What the task asks -> Check every line below for the word "site" and copy the ones that have it.
=== Source material ===
Estimates, from a fitted model

Table. ML-estimated thermal conductivity [W/mK].
ZnAl2SiAs4: 14.5
TaCoCd [F-43m]: 13.7
ZrCr4Se2O12: 3.10
PdCl: 5.7
Y6Ge4S17: 1.75
Cd4Te6Br6O13: 0.95
K8Sc3Nb3IrO18: 1.89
KNa2PS4 (space group P-421c); ML-r2SCAN meta-GGA; ΔE_f -1.08 eV per atom
Rb4Zn3Cl10 (space group Cmce), (001) facet, from the bulk band edges; ML-HSE06 hybrid DFT; IP 7.80 eV
Ca(111) on YPO4(100) (zircon structure); ML-r2SCAN+rVV10 (remark: this method failed a lab check); ideal work of separation 0.92 J/m2
C20H14OS (space group P21/m); ML-r2SCAN+rVV10; electron band mass 4.4 mₑ
RbVO(SO4)2 (space group P21/c); ML-r2SCAN meta-GGA; ΔE_f -1.85 eV per atom
BaSn3O4 (space group P-62c), interstitial H; an ML model of the study of a defect (r2SCAN, against HSE06's band edges) (remark: further charges may be stable); ΔE_f of the defect at midgap under optimal growth conditions for its formation 1.34 eV
CsRb3S2 (space group P-3m1), (0001) facet, from the bulk band edges; ML-r2SCAN+rVV10; IP 2.41 eV
Gd2V3Mo3Rh6 (space group Fmmm); ML-r2SCAN meta-GGA; bare plasma frequency ω_pl 3.36 eV
amorphous As-Se-W (39 at.% Se and 19 at.% W, balance As); ML-r2SCAN with HSE06's shift (remark: a learned potential made the glass; this method failed a lab check); predicted Tauc-plot optical bandgap 1.45 eV
amorphous SiBYON (26.4 at.% Si, 11.8 at.% B, 1.2 at.% Y, 37.6 at.% O and 23.1 at.% N); ML-r2SCAN with HSE06's shift (remark: a learned potential made the glass; this method failed a lab check); predicted Tauc-plot optical bandgap 5.17 eV
Rh2GeAs (space group Pmn21), (120) surface; ML-r2SCAN+rVV10; E_surf 1.76 J/m2
CdGa4Sb4S (space group I-4), temperature: 300; ML-r2SCAN+rVV10; isotopically pure average lattice thermal conductivity at 300 K (r2SCAN, BTE) 7.6 W/(m K)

ML estimates for known or invented materials (not first-principles results):

ML-r²SCAN run on Al1 Sr2 Ti5 [Cmcm] finished: plasma frequency = 1.7 eV
ML-r²SCAN run on Bi1 Na1 Sb1 Zn1 [I4/mmm] finished: plasma frequency = 4.6 eV
ML-r²SCAN run on Fe2 S3 [C2/m] finished: plasma frequency = 1.2 eV
ML-r²SCAN run on VRuRh5Ir [Immm] finished: plasma frequency = 5.7 eV
ML-r²SCAN+rVV10 run on MnNb3Se8 [P-3m1] finished: plasma frequency = 2.3 eV
ML-r²SCAN run on Mn1 Ni2 Pd1 Te2 [P-43m] finished: plasma frequency = 4.0 eV
ML-r²SCAN run on O12 Sb1 Sc6 [R-3] finished: plasma frequency = 0.8 eV
ML-r²SCAN run on Au3 Ba3 Pt2 Si1 Zn4 [Pm] finished: plasma frequency = 3.4 eV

Estimates, from a fitted model

For each compound: ML-estimated average atomic volume [Å³]; ML-estimated enthalpy of formation [eV/atom]; ML-estimated compression modulus [GPa]
Na₃BaPCO₇: 13.29 -2.47 52
YErO₃: 14.28 -3.93 150
MoF₇: 14.07 -2.35 11
BaSiSnH₁₀: 12.51 -0.09 19
SrLaIO₂ [Cmcm, No. 63]: 23.1 -3.14 49
TeS₇Br₂: 27.7 -0.09 13
CaBaSi₂O₆: 13.83 -3.39 80
FeAl2Ge2: 15.46 -0.19 110
Sr₂.₇Re₀.₁La₁.₂Ru₀.₉O₇.₃₁: 14.51 -2.79 120
Ga₂Fe₂Lu₂O₉: 11.53 -2.62 180
InNiAsO₅: 12.02 -1.62 120
ZnCu₁.₁Ni₀.₉WO₆: 10.66 -1.66 150
ZnCl(H₂N)₂: 10.56 -0.47 24
FeH₄N₈Cl₄: 14.85 -0.10 14
Cs₃H₂Se₂NO₇: 18.40 -1.27 19
LiHf2NiTeF15: 14.09 -3.09 33
SmNO₄: 12.50 -1.79 80
Cu₀.₈₃Rb₀.₁₇CSNI₀.₀₁ [R3m, No. 160]: 18.60 0.04 28
CoSe3O9F3: 14.32 -1.06 26
Pr₀.₉₆La₀.₀₄CuAs₂ [P4/nmm, No. 129]: 20.0 -0.91 90
HgH4C3SO3Br: 13.87 -0.47 12
ReH₆C₃O₃Se: 11.73 -0.46 14
SrMg₃Ir₂O₉: 11.15 -2.08 160
LiAlCu₂: 12.83 -0.19 90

Properties predicted by machine learning for materials that may not exist

- amorphous Sc51Si49 oxynitride with 15% N: ML-r2SCAN+rVV10 (remark: a learned potential made the glass) density ρ 3.16 g/cm³
- amorphous W32Ca59La9: ML-r²SCAN (remark: a learned potential made the glass) density ρ 4.66 g/cm³
- a-(Nb2O5)0.389(TeO2)0.611: ML-r2SCAN+rVV10 (remark: a learned potential made the glass) density ρ 4.86 g/cm³
- amorphous Co42Fe25B33 alloy: ML-r²SCAN (remark: a learned potential made the glass) density ρ 7.64 g/cm³
- a-Zr0.92Hf0.08O1.581N0.279: ML-r2SCAN+rVV10 (remark: a learned potential made the glass) density ρ 5.89 g/cm³
- amorphous Ni57Al43 oxynitride with 39% N: ML-r2SCAN+rVV10 (remark: a learned potential made the glass) density ρ 4.34 g/cm³
- a-W0.58Si0.42O1.133N0.965: ML-r2SCAN+rVV10 (remark: a learned potential made the glass) density ρ 6.42 g/cm³
- a-Si0.64B0.27Ca0.09O0.578N0.798: ML-r2SCAN+rVV10 (remark: a learned potential made the glass) density ρ 2.60 g/cm³
- a-Ag9Te30Se61: ML-r2SCAN+rVV10 (remark: a learned potential made the glass) density ρ 5.35 g/cm³
- a-(Al2O3)0.437(Ta2O5)0.244(HfO2)0.319: ML-r2SCAN+rVV10 (remark: a learned potential made the glass) density ρ 6.27 g/cm³
- amorphous Bi85K11B4 oxide: ML-r2SCAN+rVV10 (remark: a learned potential made the glass) density ρ 7.74 g/cm³
- a-(Ta2O5)0.389(TiO2)0.375(ZrO2)0.236: ML-r2SCAN+rVV10 (remark: a learned potential made the glass) density ρ 6.50 g/cm³
- a-Ag13As11S76: ML-r2SCAN+rVV10 (remark: a learned potential made the glass) density ρ 3.27 g/cm³
- a-(HfO2)0.48(BaO)0.26(ZrO2)0.26: ML-r2SCAN+rVV10 (remark: a learned potential made the glass) density ρ 7.04 g/cm³
- a-(GeO2)0.837(B2O3)0.163: ML-r2SCAN+rVV10 (remark: a learned potential made the glass) density ρ 3.25 g/cm³
- amorphous Al51Si21B18Ca10 oxide: ML-r2SCAN+rVV10 (remark: a learned potential made the glass) density ρ 2.67 g/cm³
- a-Ge20Te15S65: ML-r2SCAN+rVV10 (remark: a learned potential made the glass) density ρ 3.11 g/cm³
- amorphous Cr55Al20Si13Zr12 oxide: ML-r2SCAN+rVV10 (remark: a learned potential made the glass) density ρ 3.79 g/cm³
- a-As34Sb28Te38: ML-r2SCAN+rVV10 (remark: a learned potential made the glass) density ρ 5.66 g/cm³
- a-(SiO2)0.734(Na2O)0.266: ML-r2SCAN+rVV10 (remark: a learned potential made the glass) density ρ 2.37 g/cm³
- amorphous Zr69P26Si5: ML-r²SCAN (remark: a learned potential made the glass) density ρ 6.04 g/cm³
- amorphous In40Sb39Ga21 oxide: ML-r2SCAN+rVV10 (remark: a learned potential made the glass) density ρ 6.26 g/cm³
- a-Si0.66Sr0.23Al0.05B0.06O0.574N0.761: ML-r2SCAN+rVV10 (remark: a learned potential made the glass) density ρ 3.21 g/cm³
- amorphous Ti57Nb33Zn10 oxide: ML-r2SCAN+rVV10 (remark: a learned potential made the glass) density ρ 4.32 g/cm³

ML-r²SCAN+rVV10 predicts that AsBr3O4Sn3 (R3m) has a valence-band hole effective mass of 3.04 m_0. ML-r²SCAN+rVV10 gives P2Rb2S7Y (C2) a valence-band hole effective mass of 2.14 m_0. ML-r²SCAN+rVV10 predicts that C8H11HfO2Se (P-1) has a valence-band hole effective mass of 6.4 m_0. ML-r²SCAN+rVV10 gives Cl2F2Pt (Cmmm) a valence-band hole effective mass of 1.57 m_0. ML-r²SCAN+U predicts that F4Mo3O10Te (P41) has a valence-band hole effective mass of 6.0 m_0. ML-r2SCAN gives Li3Mg3AlP4 (F-43m) a valence-band hole effective mass of 0.80 m_0. ML-r2SCAN predicts that Y3SbO7 (Cmcm) has a valence-band hole effective mass of 1.54 m_0. ML-r2SCAN predicts that Mn10Te4Se6S25 (I-42m) has a valence-band hole effective mass of 3.4 m_0. ML-r²SCAN+rVV10 gives Cs2ThTe3 (C2/m) a valence-band hole effective mass of 1.81 m_0. ML-r2SCAN gives P4Rb2SiZn3 (C222) a valence-band hole effective mass of 0.69 m_0. ML-r²SCAN+rVV10 gives NaPaSe2O (Cmcm) a valence-band hole effective mass of 0.92 m_0. ML-r²SCAN+U gives As4Fe2Mn2O16Zn (Pm) a valence-band hole effective mass of 5.0 m_0. ML-r²SCAN+rVV10 gives Al2GaInO6 (P-1) a valence-band hole effective mass of 3.6 m_0. ML-r2SCAN gives F48Ge7Sn8V (Fmmm) a valence-band hole effective mass of 37 m_0. ML-r2SCAN gives CdCsF2I (Cmcm) a valence-band hole effective mass of 1.73 m_0. ML-r2SCAN predicts that rubidium dihydrogen phosphate (I-42d) has a valence-band hole effective mass of 14.1 m_0. ML-r²SCAN+rVV10 gives Ce3DyY2Tl6Se12 (P64) a valence-band hole effective mass of 12.0 m_0. ML-r²SCAN+U+rVV10 predicts that Cl13MnW3Zn (P63/mcm) has a valence-band hole effective mass of 6.8 m_0. ML-r²SCAN+rVV10 predicts that In3GaO6 (Immm) has a valence-band hole effective mass of 2.62 m_0. ML-r²SCAN+rVV10 gives C11H17Cl2BN4OS (P-1) a valence-band hole effective mass of 10.7 m_0. ML-r²SCAN+U predicts that CrO8W3 (Cm) has a valence-band hole effective mass of 2.58 m_0. ML-r²SCAN+rVV10 gives GaO10Sn4Tl3 (Pca21) a valence-band hole effective mass of 1.48 m_0. ML-r2SCAN predicts that As3In2Na2O14V (R-3) has a valence-band hole effective mass of 6.3 m_0. ML-r2SCAN predicts that Al20CrO48Y11 (F222) has a valence-band hole effective mass of 18.9 m_0. ML-r²SCAN+rVV10 gives BrCl3CuRb2 (Aea2) a valence-band hole effective mass of 2.42 m_0. ML-r²SCAN+rVV10 predicts that C12H32Cl2PdN4O8 (P-1) has a valence-band hole effective mass of 28.4 m_0. ML-HSE06 with spin-orbit coupling where it matters, averaged at 300 K, over all directions predicts that Bi5Ga5K2Se16 (P-43n) has a ⟨mh*⟩ (HSE06) of 3.09 m_0. ML-r²SCAN+rVV10 gives CGaGeO6 (P-1) a valence-band hole effective mass of 8.1 m_0. ML-r2SCAN gives CaO6SbTa (P-31c) a valence-band hole effective mass of 6.1 m_0. ML-r²SCAN+U predicts that Ba6Co7F26 (C2) has a valence-band hole effective mass of 46 m_0. ML-r²SCAN+U gives Cr3FeMn2O8 (R-3m) a valence-band hole effective mass of 4.5 m_0. ML-r²SCAN+U gives Ca6Mn7O24SnSr2 (P1) a valence-band hole effective mass of 2.23 m_0.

ML estimates for possibly hypothetical materials (not first-principles results).

- Mg$_{4}$CsP$_{3}$(0001) surface in R$\bar{3}$m: ML-r²SCAN γ$_{surf}$ 0.37 J/m^2
- Ba4Pu6O19 in I23: ML-r²SCAN shear modulus of elasticity 39.0 GPa
- NbBi$_{2}$AgO$_{6}$ in P2$_{1}$/c: ML-r2SCAN+U m$_{e}$* 0.88 m0
- HfLaGe(101) surface in I4/mmm: ML-r²SCAN γ$_{surf}$ 1.34 J/m^2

Estimates, from a fitted model

Columns: ML-estimated atomic volume Ω [Å^3]; ML-estimated bulk modulus [GPa]; ML-estimated heat conductivity [W/(m K)]
In2AgAu2 = 20.2 84 49.5
PbGa = 25.8 42.1 17.3
FeMoAs2O9 = 13.24 54 2.58
MgBa2F6 = 15.05 62 2.43
Zn2NiH6O6 = 8.12 64 3.15
TeH9O3NC6 = 10.50 13.2 1.79
Rb2RhC2 = 26.0 33.7 2.59
AlMg3 = 21.2 43.6 82
Pr3Li4Sn4 = 23.6 52 12.0
BaLi2CrN3 (Pbca, #61) = 13.53 72 2.59
Rb6ZnS4 (P63mc) = 32.6 22.1 0.93
Ce9Mg2Ag12Sn13 = 24.2 67 1.19
Mn2SiNi = 11.66 166 10.6
Sr3AgSbO6 = 14.90 108 1.31
CeAu0.94Cu0.06In = 24.4 76 4.36
ZnH5C2O4F = 9.40 26.5 1.16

formula	symmetry	case	theory	remark	result
CaLa2SbN	No. 123	-	ML-r2SCAN+rVV10	-	L* 50.1
Ga4Al3	No. 148	-	ML-r2SCAN	-	mean interband ε″ (800–2500 nm) 96.3
TiV4WSi2	No. 11	-	ML-r2SCAN	-	elastic constant C13 128 GPa
bismuthyl fluoride	No. 4	-	ML-r2SCAN+rVV10 and r2SCAN	-	maximum k_t² 11.07 %
K2In4O7	No. 162	-	ML-r2SCAN	-	c-axis hole effective mass 9.0 m_0
MgCdZn2S4	No. 82	P_S	ML-r2SCAN, against HSE06's band edges	-	trap depth of the deepest defect level, relative to the nearest band edge 1.32 eV
Pd5ScAu2	No. 139	-	ML-r2SCAN	probably metallic, and in good metals electrons carry most of the heat	lower limit of lattice thermal conductivity 0.733 W/(m K)
EuBi2F9	No. 191	-	ML-r2SCAN shifted to the HSE06 gap	-	n⊥c (λ = 589 nm) 1.70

Predictions of a model fitted to DFT for materials that may not exist (not calculations).

ML-r2SCAN+rVV10 with HSE06 band edges predicts that CuZn (110) in contact with X1 oxyorthosilicate-structured La2SiO5 (−101) has an electron barrier height of 2.81 eV.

# Learned estimates of DFT results for known or invented materials (not first-principles results)

When a Nb monovacancy (V_Nb) in Bi7Nb3O18 in P1, triclinic (in the growth that favours it most) is calculated with ML-r2SCAN with HSE06 band edges (remark: further charges may be stable), the defect formation enthalpy with the Fermi energy at midgap is 2.11 eV.
We ran ML-r2SCAN+rVV10 on C10H13NaO9 in P-1, triclinic (at 300 K) and found that its k_L (no isotope scattering) is 1.30 W/(m·K).
We ran ML-r2SCAN+rVV10 on Bi3O3TeCl in R3m, rhombohedral and found that its E_form is -1.11 eV per atom.
When the (110) surface of NiZr2O5 in Cmmm, orthorhombic (from the bulk band edges) is calculated with ML-HSE06, the ionization potential is 6.90 eV.
We ran ML-r²SCAN on La3Zn2CrCu2Ge in P4/mmm, tetragonal and found that its ħω_p is 2.78 eV.
We ran ML-DD-RSH-CAM on a Li antisite on the Zn site (Li_Zn) in Li2ZnSiTe4 in I-42m, tetragonal (remark: further charges may be stable) and found that its trap level E_t − E_v (0/−1) is 0.19 eV.
When a Ta2GaC(0001) [P63/mmc] contact to 6H SiC(10-10) is calculated with ML-r2SCAN+rVV10 with HSE06 band edges (remark: this method failed a lab check), the Schottky barrier to the conduction band is 1.35 eV.
When Hf on Ca's site in CaHf2O5 in Cmcm is calculated with ML-r2SCAN with HSE06 band edges (remark: further charges may be stable), the trap level E_t − E_v (0/−1) is 5.62 eV.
Neural-network predictions for possibly hypothetical materials (not calculations).

When a (114) slab of tetragonal Ni4SrTa3Tl2W2 [No. 139] is calculated with ML-r2SCAN, the E_surf is 1.44 J/m².
We ran ML-r2SCAN on the (010) surface of Mn3CoSe4 [Pmc21] and found that its E_surf is 0.33 J/m².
===
Answer section ->
We ran ML-DD-RSH-CAM on a Li antisite on the Zn site (Li_Zn) in Li2ZnSiTe4 in I-42m, tetragonal (remark: further charges may be stable) and found that its trap level E_t − E_v (0/−1) is 0.19 eV.
When Hf on Ca's site in CaHf2O5 in Cmcm is calculated with ML-r2SCAN with HSE06 band edges (remark: further charges may be stable), the trap level E_t − E_v (0/−1) is 5.62 eV.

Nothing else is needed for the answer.